EXERCISE REQUIREMENTS - Every line of the entries below from the one containing "Ba8Hf6O19(O2) in P6_3cm, no." to the one containing "Li2YLuSe4 (lithium yttrium", both ends included, must be written out exactly. No other line belongs in the answer.

GIVEN RECORDS Start Marker

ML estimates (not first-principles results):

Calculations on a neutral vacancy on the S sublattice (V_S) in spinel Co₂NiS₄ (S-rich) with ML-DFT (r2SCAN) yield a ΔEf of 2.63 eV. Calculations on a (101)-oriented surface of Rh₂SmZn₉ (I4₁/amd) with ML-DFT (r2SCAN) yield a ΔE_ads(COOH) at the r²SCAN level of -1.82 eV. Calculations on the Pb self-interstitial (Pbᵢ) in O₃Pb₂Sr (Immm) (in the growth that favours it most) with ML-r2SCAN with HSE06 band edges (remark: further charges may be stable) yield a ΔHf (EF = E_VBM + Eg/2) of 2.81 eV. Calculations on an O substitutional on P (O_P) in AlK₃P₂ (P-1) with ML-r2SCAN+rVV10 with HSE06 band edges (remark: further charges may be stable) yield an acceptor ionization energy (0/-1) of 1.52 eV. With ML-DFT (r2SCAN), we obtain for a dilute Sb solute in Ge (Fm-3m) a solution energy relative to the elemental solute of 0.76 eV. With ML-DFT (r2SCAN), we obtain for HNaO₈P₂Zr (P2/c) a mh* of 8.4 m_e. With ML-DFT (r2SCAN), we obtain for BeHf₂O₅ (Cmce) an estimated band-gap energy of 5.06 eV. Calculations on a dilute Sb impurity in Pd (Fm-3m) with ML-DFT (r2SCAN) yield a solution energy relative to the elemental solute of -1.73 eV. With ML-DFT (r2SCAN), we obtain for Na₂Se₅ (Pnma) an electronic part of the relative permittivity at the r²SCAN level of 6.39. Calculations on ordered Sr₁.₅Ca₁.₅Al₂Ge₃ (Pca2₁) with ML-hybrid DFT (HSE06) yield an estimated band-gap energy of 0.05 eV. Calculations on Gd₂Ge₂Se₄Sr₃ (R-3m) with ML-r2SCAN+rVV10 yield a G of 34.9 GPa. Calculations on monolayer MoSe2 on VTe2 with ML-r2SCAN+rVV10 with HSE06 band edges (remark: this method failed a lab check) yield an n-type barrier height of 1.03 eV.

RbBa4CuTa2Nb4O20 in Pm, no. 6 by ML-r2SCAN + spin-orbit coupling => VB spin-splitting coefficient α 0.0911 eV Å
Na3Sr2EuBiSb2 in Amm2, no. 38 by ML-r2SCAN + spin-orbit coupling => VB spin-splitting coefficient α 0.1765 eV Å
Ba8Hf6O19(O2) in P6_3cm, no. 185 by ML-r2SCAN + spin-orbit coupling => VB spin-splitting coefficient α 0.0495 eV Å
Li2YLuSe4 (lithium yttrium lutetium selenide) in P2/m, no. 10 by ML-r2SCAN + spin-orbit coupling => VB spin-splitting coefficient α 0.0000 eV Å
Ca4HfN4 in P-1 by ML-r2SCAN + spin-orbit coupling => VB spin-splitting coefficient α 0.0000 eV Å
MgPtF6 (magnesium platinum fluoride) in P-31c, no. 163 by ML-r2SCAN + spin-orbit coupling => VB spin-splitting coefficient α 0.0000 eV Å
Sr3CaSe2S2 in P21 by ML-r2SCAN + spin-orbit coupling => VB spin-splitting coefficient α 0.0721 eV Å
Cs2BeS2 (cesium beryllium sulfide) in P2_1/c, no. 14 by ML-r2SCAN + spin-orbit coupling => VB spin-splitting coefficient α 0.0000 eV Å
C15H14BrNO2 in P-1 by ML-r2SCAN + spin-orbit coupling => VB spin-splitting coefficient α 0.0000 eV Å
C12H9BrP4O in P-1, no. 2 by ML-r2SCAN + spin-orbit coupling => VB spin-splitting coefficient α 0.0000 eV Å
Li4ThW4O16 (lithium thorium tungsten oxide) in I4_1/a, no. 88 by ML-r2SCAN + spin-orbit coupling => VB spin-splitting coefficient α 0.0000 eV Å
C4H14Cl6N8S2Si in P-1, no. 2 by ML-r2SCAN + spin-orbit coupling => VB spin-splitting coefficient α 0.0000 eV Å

GIVEN RECORDS End Marker

WRITTEN SOLUTION -
Ba8Hf6O19(O2) in P6_3cm, no. 185 by ML-r2SCAN + spin-orbit coupling => VB spin-splitting coefficient α 0.0495 eV Å
Li2YLuSe4 (lithium yttrium lutetium selenide) in P2/m, no. 10 by ML-r2SCAN + spin-orbit coupling => VB spin-splitting coefficient α 0.0000 eV Å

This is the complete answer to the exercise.